■ DIRECTIONS FOR THIS TASK ■
Write out all the entries below without any change.

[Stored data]

################

[r²SCAN] Sn4GeSi7 (Cm), -2% uniaxial strain along [010]: electronic density of states near the Fermi level (within about 0.4 eV) = 0.130 states/eV per atom, strain energy per atom = 3.244 meV per atom, uniaxial stress (tension positive) = -1.891 GPa
[SCAN] Ga4B2N3P3 (P3m1): electronic density of states near the Fermi level (within about 0.4 eV) = 0.140 states/eV per atom
[SCAN] triclinic W2NbAl9 (P-1, no. 2): electronic density of states near the Fermi level (within about 0.4 eV) = 0.240 states/eV per atom
[GGA-PBE] orthorhombic RbFe2S3 (Cmcm, no. 63): electronic density of states near the Fermi level (within about 0.4 eV) = 0.630 states/eV per atom, spin polarization P close to the Fermi level = -9.22 %, highest spin moment of any atom = 0.351 μB
[GGA-PBEsol] orthorhombic ordered TiSi0.875Ge0.125 (Fmmm, no. 69): electronic density of states near the Fermi level (within about 0.4 eV) = 0.600 states/eV per atom
[GGA-PBE] hexagonal Ge3As4 (P63, no. 173): electronic density of states near the Fermi level (within about 0.4 eV) = 0.146 states/eV per atom
[GGA-PBE] tetragonal HfZr2NbO8 (I-4, no. 82), -2% uniaxial strain along [001] (remark: doubtful): electronic density of states near the Fermi level (within about 0.4 eV) = 0.327 states/eV per atom
[vdW-DF2] W3SnSe5Te3 (Pm), -3% uniaxial strain along [010]: electronic density of states near the Fermi level (within about 0.4 eV) = 0.279 states/eV per atom
[GGA-PBE] monoclinic MoRuN2 (C2/c, no. 15) (remark: doubtful: the cells may differ in a second way, such as a distortion that only some of them made, so their differences needn't come from the stated change): electronic density of states near the Fermi level (within about 0.4 eV) = 0.680 states/eV per atom, ΔE vs. Cmc21 order = 18.22 meV per atom
[r²SCAN] cubic SnSTe (F-43m, no. 216): electronic density of states near the Fermi level (within about 0.4 eV) = 0.262 states/eV per atom
[GGA-PBEsol] orthorhombic CoPt3Ni2Cu6 (Pmm2, no. 25), -1.2% biaxial strain in the (100) plane: electronic density of states near the Fermi level (within about 0.4 eV) = 0.822 states/eV per atom, spin polarization P close to the Fermi level = -23.01 %, highest spin moment of any atom = 1.596 μB, strain energy per atom = 3.536 meV per atom, average in-plane normal stress (+ tensile, − compressive) = -3.583 GPa
[LDA] monoclinic ordered PtS0.25SeTe0.75 (Pm, no. 6), +3.6% shear strain between [010] and [001] (remark: doubtful): electronic density of states near the Fermi level (within about 0.4 eV) = 0.310 states/eV per atom
[GGA-PBEsol] monoclinic La4PdNiO8 (C2/m, no. 12) (remark: not the ground state): electronic density of states near the Fermi level (within about 0.4 eV) = 0.197 states/eV per atom, spin polarization P close to the Fermi level = -17.72 %, highest spin moment of any atom = 0.924 μB
[r²SCAN] Na8InHg3Pb4 (P-6m2), +1.5% biaxial strain in the (0001) plane: electronic density of states near the Fermi level (within about 0.4 eV) = 0.273 states/eV per atom
[GGA-PBE] rhombohedral Ta3V8W (R3m, no. 160), -1.2% biaxial strain in the (0001) plane: electronic density of states near the Fermi level (within about 0.4 eV) = 0.809 states/eV per atom, strain energy per atom = 3.604 meV per atom, average in-plane normal stress (+ tensile, − compressive) = -3.487 GPa
[rSCAN] tetragonal CoNi4Si10 (I4/m, no. 87), +3% shear strain between [001] and [100]: electronic density of states near the Fermi level (within about 0.4 eV) = 0.205 states/eV per atom
[r2SCAN+SOC] monoclinic ordered Ta0.5Nb0.5C (Cm, no. 8): electronic density of states near the Fermi level (within about 0.4 eV) = 0.315 states/eV per atom
[RPBE] monoclinic RuCoNi2Si8 (P2/m, no. 10): electronic density of states near the Fermi level (within about 0.4 eV) = 0.289 states/eV per atom
[GGA-PBE] orthorhombic ordered Hf0.25Zr0.25Ti0.5Se2 (Pmm2, no. 25), +1% biaxial strain in the (001) plane (remark: doubtful: the average over energy may be far from the value at the Fermi level itself, and can even change the other way): electronic density of states near the Fermi level (within about 0.4 eV) = 0.331 states/eV per atom
[rev-vdW-DF2] Mo3SnS8 (Imm2): electronic density of states near the Fermi level (within about 0.4 eV) = 0.224 states/eV per atom
[GGA-PBEsol] Lu2CoRu5B4 (Cmmm), +2% biaxial strain in the (010) plane, other dimensions held: electronic density of states near the Fermi level (within about 0.4 eV) = 0.685 states/eV per atom, strain energy per atom = 16.02 meV per atom, average in-plane normal stress (+ tensile, − compressive) = 10.05 GPa
[GGA-PBEsol] orthorhombic ordered SnW0.5Mo0.5Se4 (Imm2, no. 44), +2.4% uniaxial strain along [001]: electronic density of states near the Fermi level (within about 0.4 eV) = 0.261 states/eV per atom
[PBE+U] monoclinic ordered NbW0.5Mo0.5O4 (C2/m, no. 12): electronic density of states near the Fermi level (within about 0.4 eV) = 0.325 states/eV per atom, spin polarization P close to the Fermi level = -36.62 %, highest spin moment of any atom = 2.105 μB
[r2SCAN+D3(BJ)] orthorhombic NbMo3S8 (Pmm2, no. 25), -1.2% biaxial strain in the (010) plane: electronic density of states near the Fermi level (within about 0.4 eV) = 0.229 states/eV per atom, strain energy per atom = 4.832 meV per atom, average in-plane normal stress (+ tensile, − compressive) = -3.422 GPa
[GGA-PBEsol] cubic MoAl12 (Im-3, no. 204), -1% uniaxial strain along [111]: electronic density of states near the Fermi level (within about 0.4 eV) = 0.318 states/eV per atom, strain energy per atom = 0.674 meV per atom, uniaxial stress (tension positive) = -1.325 GPa
[GGA-PBEsol] Hf2Ag (Cmcm): electronic density of states near the Fermi level (within about 0.4 eV) = 0.970 states/eV per atom, ΔE vs. I4/mmm order = 183.7 meV per atom
[GGA-PBEsol] rhombohedral Hf2WSiO8 (R3m, no. 160) (remark: doubtful: a missing or small moment may come from starting with too little spin, or none): electronic density of states near the Fermi level (within about 0.4 eV) = 0.370 states/eV per atom
[AM05] monoclinic Ti3TaSi8 (Cm, no. 8), +3.6% uniaxial strain along [010], other dimensions held: electronic density of states near the Fermi level (within about 0.4 eV) = 0.349 states/eV per atom
[r²SCAN] WMoN2 (Cc), +1.5% biaxial strain in the (010) plane, other dimensions held: electronic density of states near the Fermi level (within about 0.4 eV) = 0.321 states/eV per atom, strain energy per atom = 12.15 meV per atom, average in-plane normal stress (+ tensile, − compressive) = 12.62 GPa
[AM05] tetragonal VSi5C6 (P-4m2, no. 115), +2.25% uniaxial strain along [001]: electronic density of states near the Fermi level (within about 0.4 eV) = 0.216 states/eV per atom
[WC] hexagonal Mg2Pt (P6222, no. 180), -1% biaxial strain in the (10-10) plane: electronic density of states near the Fermi level (within about 0.4 eV) = 0.332 states/eV per atom
[GFN1-xTB (tight binding)] rhombohedral ordered Si3.5Ge0.5C3 (R3m, no. 160), at 2 GPa: electronic density of states near the Fermi level (within about 0.4 eV) = 0.179 states/eV per atom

################

■ RESULT OF THE TASK ■
[r²SCAN] Sn4GeSi7 (Cm), -2% uniaxial strain along [010]: electronic density of states near the Fermi level (within about 0.4 eV) = 0.130 states/eV per atom, strain energy per atom = 3.244 meV per atom, uniaxial stress (tension positive) = -1.891 GPa
[SCAN] Ga4B2N3P3 (P3m1): electronic density of states near the Fermi level (within about 0.4 eV) = 0.140 states/eV per atom
[SCAN] triclinic W2NbAl9 (P-1, no. 2): electronic density of states near the Fermi level (within about 0.4 eV) = 0.240 states/eV per atom
[GGA-PBE] orthorhombic RbFe2S3 (Cmcm, no. 63): electronic density of states near the Fermi level (within about 0.4 eV) = 0.630 states/eV per atom, spin polarization P close to the Fermi level = -9.22 %, highest spin moment of any atom = 0.351 μB
[GGA-PBEsol] orthorhombic ordered TiSi0.875Ge0.125 (Fmmm, no. 69): electronic density of states near the Fermi level (within about 0.4 eV) = 0.600 states/eV per atom
[GGA-PBE] hexagonal Ge3As4 (P63, no. 173): electronic density of states near the Fermi level (within about 0.4 eV) = 0.146 states/eV per atom
[GGA-PBE] tetragonal HfZr2NbO8 (I-4, no. 82), -2% uniaxial strain along [001] (remark: doubtful): electronic density of states near the Fermi level (within about 0.4 eV) = 0.327 states/eV per atom
[vdW-DF2] W3SnSe5Te3 (Pm), -3% uniaxial strain along [010]: electronic density of states near the Fermi level (within about 0.4 eV) = 0.279 states/eV per atom
[GGA-PBE] monoclinic MoRuN2 (C2/c, no. 15) (remark: doubtful: the cells may differ in a second way, such as a distortion that only some of them made, so their differences needn't come from the stated change): electronic density of states near the Fermi level (within about 0.4 eV) = 0.680 states/eV per atom, ΔE vs. Cmc21 order = 18.22 meV per atom
[r²SCAN] cubic SnSTe (F-43m, no. 216): electronic density of states near the Fermi level (within about 0.4 eV) = 0.262 states/eV per atom
[GGA-PBEsol] orthorhombic CoPt3Ni2Cu6 (Pmm2, no. 25), -1.2% biaxial strain in the (100) plane: electronic density of states near the Fermi level (within about 0.4 eV) = 0.822 states/eV per atom, spin polarization P close to the Fermi level = -23.01 %, highest spin moment of any atom = 1.596 μB, strain energy per atom = 3.536 meV per atom, average in-plane normal stress (+ tensile, − compressive) = -3.583 GPa
[LDA] monoclinic ordered PtS0.25SeTe0.75 (Pm, no. 6), +3.6% shear strain between [010] and [001] (remark: doubtful): electronic density of states near the Fermi level (within about 0.4 eV) = 0.310 states/eV per atom
[GGA-PBEsol] monoclinic La4PdNiO8 (C2/m, no. 12) (remark: not the ground state): electronic density of states near the Fermi level (within about 0.4 eV) = 0.197 states/eV per atom, spin polarization P close to the Fermi level = -17.72 %, highest spin moment of any atom = 0.924 μB
[r²SCAN] Na8InHg3Pb4 (P-6m2), +1.5% biaxial strain in the (0001) plane: electronic density of states near the Fermi level (within about 0.4 eV) = 0.273 states/eV per atom
[GGA-PBE] rhombohedral Ta3V8W (R3m, no. 160), -1.2% biaxial strain in the (0001) plane: electronic density of states near the Fermi level (within about 0.4 eV) = 0.809 states/eV per atom, strain energy per atom = 3.604 meV per atom, average in-plane normal stress (+ tensile, − compressive) = -3.487 GPa
[rSCAN] tetragonal CoNi4Si10 (I4/m, no. 87), +3% shear strain between [001] and [100]: electronic density of states near the Fermi level (within about 0.4 eV) = 0.205 states/eV per atom
[r2SCAN+SOC] monoclinic ordered Ta0.5Nb0.5C (Cm, no. 8): electronic density of states near the Fermi level (within about 0.4 eV) = 0.315 states/eV per atom
[RPBE] monoclinic RuCoNi2Si8 (P2/m, no. 10): electronic density of states near the Fermi level (within about 0.4 eV) = 0.289 states/eV per atom
[GGA-PBE] orthorhombic ordered Hf0.25Zr0.25Ti0.5Se2 (Pmm2, no. 25), +1% biaxial strain in the (001) plane (remark: doubtful: the average over energy may be far from the value at the Fermi level itself, and can even change the other way): electronic density of states near the Fermi level (within about 0.4 eV) = 0.331 states/eV per atom
[rev-vdW-DF2] Mo3SnS8 (Imm2): electronic density of states near the Fermi level (within about 0.4 eV) = 0.224 states/eV per atom
[GGA-PBEsol] Lu2CoRu5B4 (Cmmm), +2% biaxial strain in the (010) plane, other dimensions held: electronic density of states near the Fermi level (within about 0.4 eV) = 0.685 states/eV per atom, strain energy per atom = 16.02 meV per atom, average in-plane normal stress (+ tensile, − compressive) = 10.05 GPa
[GGA-PBEsol] orthorhombic ordered SnW0.5Mo0.5Se4 (Imm2, no. 44), +2.4% uniaxial strain along [001]: electronic density of states near the Fermi level (within about 0.4 eV) = 0.261 states/eV per atom
[PBE+U] monoclinic ordered NbW0.5Mo0.5O4 (C2/m, no. 12): electronic density of states near the Fermi level (within about 0.4 eV) = 0.325 states/eV per atom, spin polarization P close to the Fermi level = -36.62 %, highest spin moment of any atom = 2.105 μB
[r2SCAN+D3(BJ)] orthorhombic NbMo3S8 (Pmm2, no. 25), -1.2% biaxial strain in the (010) plane: electronic density of states near the Fermi level (within about 0.4 eV) = 0.229 states/eV per atom, strain energy per atom = 4.832 meV per atom, average in-plane normal stress (+ tensile, − compressive) = -3.422 GPa
[GGA-PBEsol] cubic MoAl12 (Im-3, no. 204), -1% uniaxial strain along [111]: electronic density of states near the Fermi level (within about 0.4 eV) = 0.318 states/eV per atom, strain energy per atom = 0.674 meV per atom, uniaxial stress (tension positive) = -1.325 GPa
[GGA-PBEsol] Hf2Ag (Cmcm): electronic density of states near the Fermi level (within about 0.4 eV) = 0.970 states/eV per atom, ΔE vs. I4/mmm order = 183.7 meV per atom
[GGA-PBEsol] rhombohedral Hf2WSiO8 (R3m, no. 160) (remark: doubtful: a missing or small moment may come from starting with too little spin, or none): electronic density of states near the Fermi level (within about 0.4 eV) = 0.370 states/eV per atom
[AM05] monoclinic Ti3TaSi8 (Cm, no. 8), +3.6% uniaxial strain along [010], other dimensions held: electronic density of states near the Fermi level (within about 0.4 eV) = 0.349 states/eV per atom
[r²SCAN] WMoN2 (Cc), +1.5% biaxial strain in the (010) plane, other dimensions held: electronic density of states near the Fermi level (within about 0.4 eV) = 0.321 states/eV per atom, strain energy per atom = 12.15 meV per atom, average in-plane normal stress (+ tensile, − compressive) = 12.62 GPa
[AM05] tetragonal VSi5C6 (P-4m2, no. 115), +2.25% uniaxial strain along [001]: electronic density of states near the Fermi level (within about 0.4 eV) = 0.216 states/eV per atom
[WC] hexagonal Mg2Pt (P6222, no. 180), -1% biaxial strain in the (10-10) plane: electronic density of states near the Fermi level (within about 0.4 eV) = 0.332 states/eV per atom
[GFN1-xTB (tight binding)] rhombohedral ordered Si3.5Ge0.5C3 (R3m, no. 160), at 2 GPa: electronic density of states near the Fermi level (within about 0.4 eV) = 0.179 states/eV per atom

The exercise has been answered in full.